:: EXERCISE AIM ::
Below is a block of entries; repeat exactly the lines starting at the line that contains "MACE-MPA-0 (machine-learned potential)" and ending at the line that contains "PET-OMat-S (machine-learned potential) run on MoSi2-type", both included.

(Collected data)
Content starts

[harmonic transition-state theory on optB88-vdW//rev-vdW-DF2] surface reaction HCOOH(ads) → HCOO(ads) + H(ads) on Ru(0001) precovered with 1.9 ethylcyclopentadienyl groups per nm², A = 1.59 nm² (remark: the same calculation in rev-vdW-DF2 missed its lab check on clean surfaces' barriers; any barrier to entering the layer is left out): log10 of the probability of reaction per impinging gas molecule at 300 °C, provided the layer does not block it = 0.0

Na2SrP4O12 in P4/nbm; r2SCAN shifted to the HSE06 gap; refractive index at 589 nm (across c): 1.58; refractive index at 589 nm (along c): 1.59
Co₃CrP₄O₁₆ in Pm; r2SCAN+U shifted to the HSE06 gap; refractive index at 589 nm (along b): 1.92; refractive index at 589 nm (at 29° from a): 2.11; refractive index at 589 nm (at 30° from c): 2.32
LiCSO3F3 in P21/c; r2SCAN+rVV10 shifted to the HSE06 gap; refractive index at 589 nm (at 6° from a): 1.46; refractive index at 589 nm (along b): 1.48; refractive index at 589 nm (nearly perpendicular to the ab plane): 1.49
Ir₂Rb₃H₉ in P6₃/mmc; r2SCAN shifted to the HSE06 gap; refractive index at 589 nm (across c): 1.77; refractive index at 589 nm (along c): 1.96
vdW-DF-C09 run on rhombohedral ordered In1.5Al0.5O3 (R3), neutral H interstitial (H_i), 40-atom cell, from the pure elements (remark: doubtful: it includes the strain energy of another functional's geometry) finished: defect formation enthalpy ΔHf = 0.97 eV
DFT-r2SCAN run on InAl2P3 (Pmm2), neutral P vacancy (site 4 of 4), 24-atom cell, from the pure elements finished: defect formation enthalpy ΔHf = 4.87 eV
PBE+D3(BJ) run on trigonal ordered InSe0.75S0.25 (P3m1), neutral Se-on-S antisite defect (SeS), 32-atom cell, from the pure elements finished: defect formation enthalpy ΔHf = 0.19 eV
DFT-PBEsol run on Ti3TaSi8 (Cm), neutral Si vacancy (site 1 of 6), 24-atom cell, from the pure elements finished: defect formation enthalpy ΔHf = 0.57 eV
DFT-PBEsol run on monoclinic GeSi2N4 (Pm), neutral N vacancy defect (VN) (site 8 of 8), 28-atom cell, from the pure elements (remark: doubtful: it includes the strain energy of another functional's geometry) finished: defect formation enthalpy ΔHf = 3.18 eV
AM05 run on NbPS (Immm), neutral P interstitial, 30-atom cell, from the pure elements (remark: doubtful: it includes the strain energy of another functional's geometry) finished: defect formation enthalpy ΔHf = 2.91 eV
WC run on rhombohedral ordered In0.5Ga0.5AlO3 (R3), neutral In vacancy defect (VIn), 40-atom cell, from the pure elements (remark: doubtful: it includes the strain energy of another functional's geometry) finished: defect formation enthalpy ΔHf = 8.17 eV
MACE-MPA-0 (machine-learned potential) run on TiNiGe (Pnma), neutral H interstitial, 24-atom cell, from the pure elements finished: defect formation enthalpy ΔHf = 0.03 eV
DFT (LDA) run on HfTiS2Se2 (Pm), neutral S vacancy (next to 2 Hf and 1 Ti), 24-atom cell, from the pure elements (remark: doubtful: it includes the strain energy of another functional's geometry) finished: defect formation enthalpy ΔHf = 3.31 eV
PET-OMAD-S (machine-learned potential) run on tetragonal tungsten silicide (I4/mmm), neutral Si vacancy defect (VSi), 27-atom cell, Si-rich finished: defect formation enthalpy ΔHf = 2.27 eV
DFT-PBEsol run on NaGeTaO5 (C2/c), neutral O vacancy (next to 1 Ge and 1 Ta), 32-atom cell, from the pure elements finished: defect formation enthalpy ΔHf = 3.72 eV
PBE+D3(BJ) run on TiTaTe4 (P-3m1), neutral Ta-on-Te antisite (next to 3 Ta), 24-atom cell, from the pure elements finished: defect formation enthalpy ΔHf = 2.81 eV
PET-OMat-S (machine-learned potential) run on MoSi2-type Hf2Cu (I4/mmm), neutral Hf-on-Cu antisite defect (HfCu), under -1% of biaxial strain in the (001) plane, 27-atom cell, Cu-rich finished: defect formation enthalpy ΔHf = 2.38 eV
PET-OMat-S (machine-learned potential) run on cubic diamond (carbon), neutral lattice vacancy (VC), 32-atom cell, from the pure elements finished: defect formation enthalpy ΔHf = 5.34 eV; vs experiment: C (graphite, P63/mmc): vacancy formation energy 7 eV (for C)
DFT-PBEsol run on trigonal ordered ZnS0.75Se0.25 (P3m1), neutral S vacancy defect (VS) (site 3 of 3), 32-atom cell, from the pure elements finished: defect formation enthalpy ΔHf = 3.80 eV
GFN1-xTB (tight binding) run on copper, neutral lattice vacancy (VCu), 27-atom cell, from the pure elements finished: defect formation enthalpy ΔHf = 0.19 eV; vs experiment: Cu (Fm-3m): vacancy formation energy 1.28 eV (monovacancy)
Simulation summary

[vdW-DF3-opt2] Sc4GaC2Sb (space group P-6m2), (11-20) surface, 8.3 Å film: work function = 3.2 eV
[PBEsol] YB6 (space group Pm-3m), C substituting for B, 1 in 24: substitution energy = 1.2 eV
[SCAN] CSnTi2 (space group C2/m, monoclinic): calculated band gap = 0.0 eV
[PBEsol] TaCr2 (space group Fd-3m), Mg substituting for Ta, 1 in 8: substitution energy = 1.4 eV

Calculated properties

CuGe2Sb2 in R3 by r2SCAN+rVV10 → formation energy 0.15 eV/atom
Li3Mn9O16 in C2 by r2SCAN+U → formation energy -2.05 eV/atom
Ti8Si in Cm, #8 by r2SCAN meta-GGA → formation energy -0.20 eV/atom
Ag3BaP in P3m1, #156 by r2SCAN meta-GGA → formation energy -0.37 eV/atom
AgBSe2 in I-42d by r2SCAN+rVV10 → formation energy -0.13 eV/atom
WZnSiN4 in R-3, #148 by r2SCAN meta-GGA → formation energy -0.60 eV/atom
FeAcSiH in P4/nmm, #129 by r2SCAN meta-GGA → formation energy -0.54 eV/atom
LiCrO2 (lithium chromium oxide) in R-3m, #166 by r2SCAN+U → formation energy -2.37 eV/atom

Content ends

:: RESPONSE TO THIS TASK ::
MACE-MPA-0 (machine-learned potential) run on TiNiGe (Pnma), neutral H interstitial, 24-atom cell, from the pure elements finished: defect formation enthalpy ΔHf = 0.03 eV
DFT (LDA) run on HfTiS2Se2 (Pm), neutral S vacancy (next to 2 Hf and 1 Ti), 24-atom cell, from the pure elements (remark: doubtful: it includes the strain energy of another functional's geometry) finished: defect formation enthalpy ΔHf = 3.31 eV
PET-OMAD-S (machine-learned potential) run on tetragonal tungsten silicide (I4/mmm), neutral Si vacancy defect (VSi), 27-atom cell, Si-rich finished: defect formation enthalpy ΔHf = 2.27 eV
DFT-PBEsol run on NaGeTaO5 (C2/c), neutral O vacancy (next to 1 Ge and 1 Ta), 32-atom cell, from the pure elements finished: defect formation enthalpy ΔHf = 3.72 eV
PBE+D3(BJ) run on TiTaTe4 (P-3m1), neutral Ta-on-Te antisite (next to 3 Ta), 24-atom cell, from the pure elements finished: defect formation enthalpy ΔHf = 2.81 eV
PET-OMat-S (machine-learned potential) run on MoSi2-type Hf2Cu (I4/mmm), neutral Hf-on-Cu antisite defect (HfCu), under -1% of biaxial strain in the (001) plane, 27-atom cell, Cu-rich finished: defect formation enthalpy ΔHf = 2.38 eV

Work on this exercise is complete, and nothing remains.